Give back only the lines in the records below from the one with "Within LDA, Mn2Pt6Ni" to the one with "Within r2SCAN, tetragonal", both inclusive, word for word.
------ Data in this exercise ------
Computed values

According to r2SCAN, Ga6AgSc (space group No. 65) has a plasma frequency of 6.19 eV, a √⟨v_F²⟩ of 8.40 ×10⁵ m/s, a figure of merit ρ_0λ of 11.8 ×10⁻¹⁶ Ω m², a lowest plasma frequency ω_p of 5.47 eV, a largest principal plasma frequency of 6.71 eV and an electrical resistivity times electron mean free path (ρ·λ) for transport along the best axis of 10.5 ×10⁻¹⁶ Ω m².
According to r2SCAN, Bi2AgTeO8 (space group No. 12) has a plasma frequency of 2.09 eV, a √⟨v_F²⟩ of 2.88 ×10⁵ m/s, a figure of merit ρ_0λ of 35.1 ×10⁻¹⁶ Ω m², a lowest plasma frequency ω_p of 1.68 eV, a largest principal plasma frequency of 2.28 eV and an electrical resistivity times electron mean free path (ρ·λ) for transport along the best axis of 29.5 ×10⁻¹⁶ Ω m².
------
------ Data in this exercise ------
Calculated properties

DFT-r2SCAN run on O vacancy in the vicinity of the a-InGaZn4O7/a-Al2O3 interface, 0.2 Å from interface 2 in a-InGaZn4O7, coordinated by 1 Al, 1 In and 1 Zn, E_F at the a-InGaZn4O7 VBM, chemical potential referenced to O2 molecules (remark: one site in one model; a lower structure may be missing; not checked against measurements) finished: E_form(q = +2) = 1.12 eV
------
------ Data in this exercise ------
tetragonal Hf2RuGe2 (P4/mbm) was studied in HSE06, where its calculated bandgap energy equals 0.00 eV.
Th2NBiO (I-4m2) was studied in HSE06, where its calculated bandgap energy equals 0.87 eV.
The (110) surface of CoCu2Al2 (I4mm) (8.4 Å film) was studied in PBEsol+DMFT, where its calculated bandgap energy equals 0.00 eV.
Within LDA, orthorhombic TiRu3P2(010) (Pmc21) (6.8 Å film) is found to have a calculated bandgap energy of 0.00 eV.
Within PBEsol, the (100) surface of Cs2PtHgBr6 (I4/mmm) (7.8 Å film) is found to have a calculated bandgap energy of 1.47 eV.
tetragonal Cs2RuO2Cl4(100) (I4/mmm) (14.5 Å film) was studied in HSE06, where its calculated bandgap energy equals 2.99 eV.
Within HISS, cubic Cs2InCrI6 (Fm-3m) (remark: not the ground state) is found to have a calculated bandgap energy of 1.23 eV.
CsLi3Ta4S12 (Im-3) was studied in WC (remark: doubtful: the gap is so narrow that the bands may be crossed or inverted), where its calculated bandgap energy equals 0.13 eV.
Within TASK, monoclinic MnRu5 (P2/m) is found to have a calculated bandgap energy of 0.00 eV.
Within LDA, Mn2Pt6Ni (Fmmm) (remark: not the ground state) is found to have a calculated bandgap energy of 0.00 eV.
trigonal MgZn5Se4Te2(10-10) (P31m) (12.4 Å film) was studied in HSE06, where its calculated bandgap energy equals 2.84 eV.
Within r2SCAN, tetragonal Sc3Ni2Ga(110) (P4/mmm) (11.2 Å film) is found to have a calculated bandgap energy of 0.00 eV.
------
• Expected output
Within LDA, Mn2Pt6Ni (Fmmm) (remark: not the ground state) is found to have a calculated bandgap energy of 0.00 eV.
trigonal MgZn5Se4Te2(10-10) (P31m) (12.4 Å film) was studied in HSE06, where its calculated bandgap energy equals 2.84 eV.
Within r2SCAN, tetragonal Sc3Ni2Ga(110) (P4/mmm) (11.2 Å film) is found to have a calculated bandgap energy of 0.00 eV.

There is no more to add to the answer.